Exercise description -> Instruction for the data below: set down exactly the lines from the line with "Task: estimate the ML-r²SCAN with HSE06 band edges result for In" to the line with "A: The ΦBn is 0.7 eV.", inclusive, and no others.

Entries supplied ->
☆ ☆ ☆ ☆ ☆ ☆ ☆

A fitted model's guesses for possibly hypothetical materials.

Q: What does ML-HSE06 + SOC give for the InAlSb (43.75% In)/InAlSb (12.5% In) interface, strained to AlSb (001) (remark: this method failed a lab check)?
A: The band offset VBM(In₀.₄₃₇₅Al₀.₅₆₂₅Sb) − VBM(In₀.₁₂₅Al₀.₈₇₅Sb) is 0.2 eV.

Task: estimate the ML-HSE06 + SOC result for the InGaAs (25% In)/ZnSSe (62.5% Se) interface, strained to GaSb (001) (remark: this method failed a lab check).
Answer: band offset CBM(ZnS₀.₃₇₅Se₀.₆₂₅) − CBM(In₀.₂₅Ga₀.₇₅As) 0.5 eV

Q: What does ML-r²SCAN give for the (3 0 1̄) face of Y₃N₂ (C2/m)?
A: The WF is 2.5 eV.

Task: estimate the ML-r²SCAN and PBEsol+U result for YZn₂AlSe₅ (P1̄).
Answer: static εr 12

Q: What does ML-HSE06 give for amorphous Si₀.₈Al₀.₂O₁.₉ (remark: a learned potential made the glass)?
A: The estimated gap with tail states is 6.1 eV.

Task: estimate the ML-r²SCAN+rVV10 with HSE06 band edges result for monolayer SnS on RuO2(110) (remark: this method failed a lab check).
Answer: ΦBn 1.2 eV

Task: estimate the ML-r²SCAN+rVV10 with HSE06 band edges result for a cubic TmTl(111)/tetragonal strontium orthotitanate (001) Schottky contact (remark: this method failed a lab check; 4f levels left out).
Answer: ΦBn -0.1 eV

Task: estimate the ML model of a learned potential result for amorphous Si₀.₇₈La₀.₁₉Mg₀.₀₃OxNy (N/(N+O) = 0.19).
Answer: density 3.3 g/cm^3

Q: What does ML-r²SCAN give for ErSi on GaN(0001)?
A: The interfacial energy per unit area (γ_int) is 0.5 J m-2.

Q: What does ML-r²SCAN+rVV10 give for bilayer ThOsTe₄ (remark: this method failed a lab check)?
A: The separation energy per unit area is 0.34 J m-2.

Q: What does ML-r²SCAN give for the (0 0 1) face of Al₂₁Ga₈O₃ (I4/mmm)?
A: The WF is 4.4 eV.

Q: What does ML-r²SCAN+rVV10 give for CsAsTe₂ (P2₁/c)?
A: The modulus of rigidity is 6 GPa.

Task: estimate the ML-r²SCAN with HSE06 band edges result for In replacing Ti in ordered Hf₀.₈₇₅Ti₀.₁₂₅O₂ (P1) (remark: further charges may be stable).
Answer: ε(0/−1) − Ev 0.9 eV

Q: What does ML-r²SCAN+D3 give for amorphous Ge32Ga16Si11Se41 (remark: a learned potential made the glass)?
A: The formation energy E_f is -0.2 eV per atom.

Task: estimate the ML-r²SCAN+rVV10 with HSE06 band edges result for a cubic TmMg(100)/orthorhombic calcium titanate (010) Schottky contact, lattice match 4 (remark: this method failed a lab check; 4f levels left out).
Answer: ΦBn 0.1 eV

Q: What does ML-r²SCAN with HSE06 band edges give for RhIn on germanium(111) (remark: this method failed a lab check)?
A: The ΦBn is 0.7 eV.

Task: estimate the ML-HSE06 result for the (011̄2) face of AlRhF₆ (R3̄) (from the bulk band edges).
Answer: ionization energy 10.4 eV

Task: estimate the ML-r²SCAN result for WMo₂C₃ (P6₃/mmc).
Answer: estimated energy band gap 0.0 eV

Q: What does ML-r²SCAN on a learned potential's paths give for P migration by the vacancy mechanism in NbO(PO4) (P4/n) (charge: 2, path: the easiest)?
A: The migration energy is 2.8 eV.

Q: What does ML-r²SCAN+rVV10 with HSE06 band edges give for a rhombohedral Pt₂Te₃(0001)/monoclinic arsenic telluride (100) Schottky contact (remark: this method failed a lab check)?
A: The ΦBn is 0.3 eV.

Q: What does ML-r²SCANh give for Y₁₆PtGa₁₅O₄₈ (P1̄)?
A: The formation energy is -3.0 eV per atom.

Q: What does ML-r²SCAN give for HoCuS₂ (Pnma)?
A: The clamped-ion permittivity ε∞ computed with the r2SCAN functional is 7.1.

Q: What does ML-r²SCAN+rVV10 give for the cubic Sc₃InN(100)/orthorhombic Cr₃C(001) interface (remark: this method failed a lab check)?
A: The work of separation per unit area is 4.1 J m-2.

Q: What does ML-r²SCAN+U give for LaSi₃O₆ (P2₁/m)?
A: The formation energy is -3.0 eV per atom.

Task: estimate the ML-r²SCAN result for Hf₂₅Zr₁₅Ti₃W₂ (P6̄2m).
Answer: bulk modulus 108 GPa

Task: estimate the ML-r²SCAN with HSE06 band edges result for ZrNi2Si2 on Si(111) (remark: this method failed a lab check).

☆ ☆ ☆ ☆ ☆ ☆ ☆

Answer for the task ->
Task: estimate the ML-r²SCAN with HSE06 band edges result for In replacing Ti in ordered Hf₀.₈₇₅Ti₀.₁₂₅O₂ (P1) (remark: further charges may be stable).
Answer: ε(0/−1) − Ev 0.9 eV

Q: What does ML-r²SCAN+D3 give for amorphous Ge32Ga16Si11Se41 (remark: a learned potential made the glass)?
A: The formation energy E_f is -0.2 eV per atom.

Task: estimate the ML-r²SCAN+rVV10 with HSE06 band edges result for a cubic TmMg(100)/orthorhombic calcium titanate (010) Schottky contact, lattice match 4 (remark: this method failed a lab check; 4f levels left out).
Answer: ΦBn 0.1 eV

Q: What does ML-r²SCAN with HSE06 band edges give for RhIn on germanium(111) (remark: this method failed a lab check)?
A: The ΦBn is 0.7 eV.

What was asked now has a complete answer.